• EXERCISE REQUIREMENTS:
Scan the data below and pick out the lines containing the word "scission".

[INPUT FOR THIS TASK]

## water attack facilitated by H3PO4(aq) on the SiN_x model cluster Si(NH2)2F-NHSiH3 with rupture of the Si–N bond, 3 further explicit waters, etchant at 1 mol/L, associative path
r2SCAN-D4/SMD//B3LYP-D4 results
remark: this method missed its lab check; the change with temperature is unreliable; probably overstates the barrier, as another protonated group would leave first; ωB97M-V's Si-N barriers are far below those from measured etch rates
common logarithm of the transition-state theory (TST) rate per bond per second in 1 molar etchant at 80 °C: -0.9
common logarithm of the transition-state theory (TST) rate per bond per second in 1 molar etchant at 160 °C: 1.7

## aqueous cleavage of the Si-O bond of Si(C3H7)(OH)2-OSiH3 (a cluster model of a low-k film or a silane's monolayer) by OH⁻, 3 further explicit waters, etchant at 1 mol/L, associative path
r2SCAN-D4/SMD//B3LYP-D4 results
remark: this method missed its lab check; the change with temperature is unreliable
common logarithm of the transition-state theory (TST) rate per bond per second in 1 molar etchant at 80 °C: 3.6

## Si–O scission by 2 HF(aq) in the SiF3-OSi(OH)3 cluster representing SiO2, 3 further explicit waters, etchant at 1 mol/L, its parts already together, associative path
PBE0-D3(BJ)/SMD//B3LYP-D4 results
remark: this method missed its lab check; the change with temperature is unreliable
log10 k (Eyring, per bond, k in s⁻¹, 80 °C, 1 M preassociated etchant): 5.0

## the aqueous cleavage of the Si-O bond of SiF3-OSi(CH3)3 (a cluster model of a silylated oxide or low-k film) by HF with H3O⁺, 3 further explicit waters, etchant at 1 mol/L, its parts already together, associative path
LC-ωPBE-D3(BJ)/SMD//B3LYP-D4 results
remark: this method missed its lab check; the change with temperature is unreliable
log10 k (Eyring, per bond, k in s⁻¹, 80 °C, 1 M preassociated etchant): 2.4

## aqueous-phase scission of the Si-O linkage by NH3 in the Si(OSiH3)2(CH3)-OSiH3 cluster representing a low-κ SiCOH dielectric, 3 further explicit waters, etchant at 1 mol/L, associative path
ωB97M-V/C-PCM//B3LYP-D4 results
remark: this method missed its lab check; the change with temperature is unreliable
common logarithm of the transition-state theory (TST) rate per bond per second in 1 molar etchant at 80 °C: -10.1

## aqueous SiH2F-GeH3 + HF reaction (Si–Ge cleavage, SiGe cluster model), 3 further explicit waters, etchant at 1 mol/L, associative path
r2SCAN-D4/SMD//B3LYP-D4 results
remark: this method missed its lab check; the change with temperature is unreliable; ωB97M-V's barriers for Ge and SiGe are far above those from measured etch rates
common logarithm of the transition-state theory (TST) rate per bond per second in 1 molar etchant at 80 °C: 2.1

## the aqueous cleavage of the Si-O bond of Si(OH)F2-OSiH3 (a cluster model of SiO2) by NH2O⁻, 3 further explicit waters, etchant at 1 mol/L, associative path
LC-ωPBE-D3(BJ)/SMD//B3LYP-D4 results
remark: this method missed its lab check; the change with temperature is unreliable
common logarithm of the transition-state theory (TST) rate per bond per second in 1 molar etchant at 80 °C: 2.4

## aqueous cleavage of the Si-Si bond of SiH3-SiH3 (a cluster model of silicon) by water (helped by ethylenediamine), 3 further explicit waters, etchant at 1 mol/L, associative path
PBE0-D3(BJ)/SMD//B3LYP-D4 results
remark: this method missed its lab check; the change with temperature is unreliable
common logarithm of the transition-state theory (TST) rate per bond per second in 1 molar etchant at 80 °C: 1.6

## aqueous-phase Si–H bond breaking induced by the OH⁻ ion in the Si native-oxide model cluster Si(OSiH3)(SiH3)2–H, 3 further explicit waters, etchant at 1 mol/L, associative path
DLPNO-CCSD(T)/CBS//B3LYP-D4 plus ωB97M-V/SMD solvation results
remark: this method missed its lab check; the change with temperature is unreliable; rough, as its top isn't a saddle
common logarithm of the transition-state theory (TST) rate per bond per second in 1 molar etchant at 80 °C: 4.1

## silicon–hydrogen bond cleavage by the HF2⁻ ion in water for silicon modeled as a SiH(SiH3)2-H cluster, no further explicit waters, etchant at 1 mol/L, associative path
r2SCAN-D4/SMD//B3LYP-D4 results
remark: this method missed its lab check; the change with temperature is unreliable; with so few waters the separated reactants lie too high, so the etchant seems too reactive
common logarithm of the transition-state theory (TST) rate per bond per second in 1 molar etchant at 80 °C: 0.3

## Ge-H hydrolysis of GeH(GeH3)2-H by H2O (Ge cluster model, aqueous), 3 further explicit waters, in pure water, direct path with no adduct
r2SCAN-D4/SMD//B3LYP-D4 results
remark: this method missed its lab check; the change with temperature is unreliable; ωB97M-V's barriers for Ge and SiGe are far above those from measured etch rates
log10(k_Eyring/s⁻¹) per bond at 80 °C in pure water: -13.3
log10(k_Eyring/s⁻¹) per bond at 160 °C in pure water: -10.1

## the aqueous cleavage of the Si-C bond of Si(OH)3-CH2NH2 (a cluster model of a low-k film, as made or after a plasma) by water, 3 further explicit waters, in pure water, associative path
LC-ωPBE-D3(BJ)/SMD//B3LYP-D4 results
remark: this method missed its lab check; the change with temperature is unreliable
log10(k_Eyring/s⁻¹) per bond at 80 °C in pure water: -4.9
log10(k_Eyring/s⁻¹) per bond at 160 °C in pure water: -3.2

[/INPUT FOR THIS TASK]

• RESULT:
## Si–O scission by 2 HF(aq) in the SiF3-OSi(OH)3 cluster representing SiO2, 3 further explicit waters, etchant at 1 mol/L, its parts already together, associative path
## aqueous-phase scission of the Si-O linkage by NH3 in the Si(OSiH3)2(CH3)-OSiH3 cluster representing a low-κ SiCOH dielectric, 3 further explicit waters, etchant at 1 mol/L, associative path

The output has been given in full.